**Your assignment:** Copy out all of the records, exactly as they appear.

━━━━━ Data supplied ━━━━━

{"formula": "Ru₃WCu₂Ti₂", "sg": "P4mm, tetragonal", "case": "with the lattice vectors of Ta₂Ti₂WRu₃", "xc": "r²SCAN", "bulk modulus [GPa]": 86}
{"formula": "Sn₃Ge₆Si₅", "sg": "R3m, rhombohedral", "xc": "PET-MAD-S 1.6 (machine-learned potential)", "bulk modulus [GPa]": 64}
{"formula": "GaFeTi₂", "sg": "F-43m, cubic", "case": "with the lattice vectors of Mn₂FeGa", "xc": "PET-OMat-S (machine-learned potential)", "bulk modulus [GPa]": 283}
{"formula": "chalcopyrite cadmium germanium phosphide", "sg": "I-42d, tetragonal", "xc": "MACE-MPA-0 (machine-learned potential)", "bulk modulus [GPa]": 66}
{"formula": "AgSr₂LiP₂", "sg": "P-6m2, hexagonal", "case": "with the lattice vectors of LiBa₂AgP₂", "xc": "AM05", "bulk modulus [GPa]": 32}
{"formula": "Ga₂AgCuS₃Te", "sg": "Cm, monoclinic", "xc": "MACE-MPA-0+D3(BJ) (machine-learned potential)", "bulk modulus [GPa]": 63}
{"formula": "Ga₂Cu₂Sr", "sg": "P4/nmm, tetragonal", "xc": "GGA-PBEsol", "bulk modulus [GPa]": 73}
{"formula": "InGaN2", "sg": "P3m1", "xc": "PET-OMAD-S (machine-learned potential)", "bulk modulus [GPa]": 149}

━━━━━

**The answer:**
{"formula": "Ru₃WCu₂Ti₂", "sg": "P4mm, tetragonal", "case": "with the lattice vectors of Ta₂Ti₂WRu₃", "xc": "r²SCAN", "bulk modulus [GPa]": 86}
{"formula": "Sn₃Ge₆Si₅", "sg": "R3m, rhombohedral", "xc": "PET-MAD-S 1.6 (machine-learned potential)", "bulk modulus [GPa]": 64}
{"formula": "GaFeTi₂", "sg": "F-43m, cubic", "case": "with the lattice vectors of Mn₂FeGa", "xc": "PET-OMat-S (machine-learned potential)", "bulk modulus [GPa]": 283}
{"formula": "chalcopyrite cadmium germanium phosphide", "sg": "I-42d, tetragonal", "xc": "MACE-MPA-0 (machine-learned potential)", "bulk modulus [GPa]": 66}
{"formula": "AgSr₂LiP₂", "sg": "P-6m2, hexagonal", "case": "with the lattice vectors of LiBa₂AgP₂", "xc": "AM05", "bulk modulus [GPa]": 32}
{"formula": "Ga₂AgCuS₃Te", "sg": "Cm, monoclinic", "xc": "MACE-MPA-0+D3(BJ) (machine-learned potential)", "bulk modulus [GPa]": 63}
{"formula": "Ga₂Cu₂Sr", "sg": "P4/nmm, tetragonal", "xc": "GGA-PBEsol", "bulk modulus [GPa]": 73}
{"formula": "InGaN2", "sg": "P3m1", "xc": "PET-OMAD-S (machine-learned potential)", "bulk modulus [GPa]": 149}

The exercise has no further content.